# TASK REQUIREMENTS:
Set down exactly, from the records below, the line with "melt-quenched amorphous Ca63N19Si18" through the line with "melt-quenched amorphous Ge43Cu26Se31;", and nothing else.

# Data items:
melt-quenched amorphous Fe49Sb37Co6P8; ML-DFT (r2SCAN) (remark: a learned potential made the glass); mean coordination number 9.2
a-Zr31Al49Ta20; ML-DFT (r2SCAN) (remark: a learned potential made the glass); mean coordination number 12.1
amorphous Fe39W35Ta26; ML-DFT (r2SCAN) (remark: a learned potential made the glass); mean coordination number 12.7
amorphous Cu55Ir13Ti29P3; ML-DFT (r2SCAN) (remark: a learned potential made the glass); mean coordination number 12.2
melt-quenched amorphous Si40As27Ag4Se29; ML-r2SCAN+rVV10 (remark: a learned potential made the glass); mean coordination number 3.3
amorphous Ga24Ge15Se61; ML-r2SCAN+rVV10 (remark: a learned potential made the glass); mean coordination number 3.0
melt-quenched amorphous Sb30P10Te25Se35; ML-r2SCAN+rVV10 (remark: a learned potential made the glass); mean coordination number 2.5
melt-quenched amorphous Ca63N19Si18 (3.079 g/cm3); ML-r2SCAN+rVV10 (remark: a learned potential made the glass; the potential biases the coordination); mean coordination number 6.4
amorphous Fe31B38Co13Ni18; ML-DFT (r2SCAN) (remark: a learned potential made the glass); mean coordination number 11.6
melt-quenched amorphous Co49B37P14; ML-DFT (r2SCAN) (remark: a learned potential made the glass); mean coordination number 10.3
amorphous As43In18Se39; ML-r2SCAN+rVV10 (remark: a learned potential made the glass); mean coordination number 3.2
melt-quenched amorphous In16Te84; ML-r2SCAN+rVV10 (remark: a learned potential made the glass); mean coordination number 2.8
amorphous Pb29As51Te20; ML-r2SCAN+rVV10 (remark: a learned potential made the glass); mean coordination number 3.7
a-Fe58B37Ga5; ML-DFT (r2SCAN) (remark: a learned potential made the glass); mean coordination number 11.6
melt-quenched amorphous Ge43Cu26Se31; ML-r2SCAN+rVV10 (remark: a learned potential made the glass); mean coordination number 4.5
melt-quenched amorphous Sb22Ag5Ge4Se69; ML-r2SCAN+rVV10 (remark: a learned potential made the glass); mean coordination number 2.6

# RESPONSE AREA:
melt-quenched amorphous Ca63N19Si18 (3.079 g/cm3); ML-r2SCAN+rVV10 (remark: a learned potential made the glass; the potential biases the coordination); mean coordination number 6.4
amorphous Fe31B38Co13Ni18; ML-DFT (r2SCAN) (remark: a learned potential made the glass); mean coordination number 11.6
melt-quenched amorphous Co49B37P14; ML-DFT (r2SCAN) (remark: a learned potential made the glass); mean coordination number 10.3
amorphous As43In18Se39; ML-r2SCAN+rVV10 (remark: a learned potential made the glass); mean coordination number 3.2
melt-quenched amorphous In16Te84; ML-r2SCAN+rVV10 (remark: a learned potential made the glass); mean coordination number 2.8
amorphous Pb29As51Te20; ML-r2SCAN+rVV10 (remark: a learned potential made the glass); mean coordination number 3.7
a-Fe58B37Ga5; ML-DFT (r2SCAN) (remark: a learned potential made the glass); mean coordination number 11.6
melt-quenched amorphous Ge43Cu26Se31; ML-r2SCAN+rVV10 (remark: a learned potential made the glass); mean coordination number 4.5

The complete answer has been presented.